Search the data below for the line containing "shear modulus: 46.0 GPa", then please set down that line and all remaining ones exactly as written.
==============================
Sr3BaSi2O8 (R-3)
functional: ML-r2SCAN+rVV10
shear modulus: 46.0 GPa

GeTeO5 (C2/c)
functional: ML-r²SCAN
static dielectric constant: 8.7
==============================
## Your response
shear modulus: 46.0 GPa

GeTeO5 (C2/c)
functional: ML-r²SCAN
static dielectric constant: 8.7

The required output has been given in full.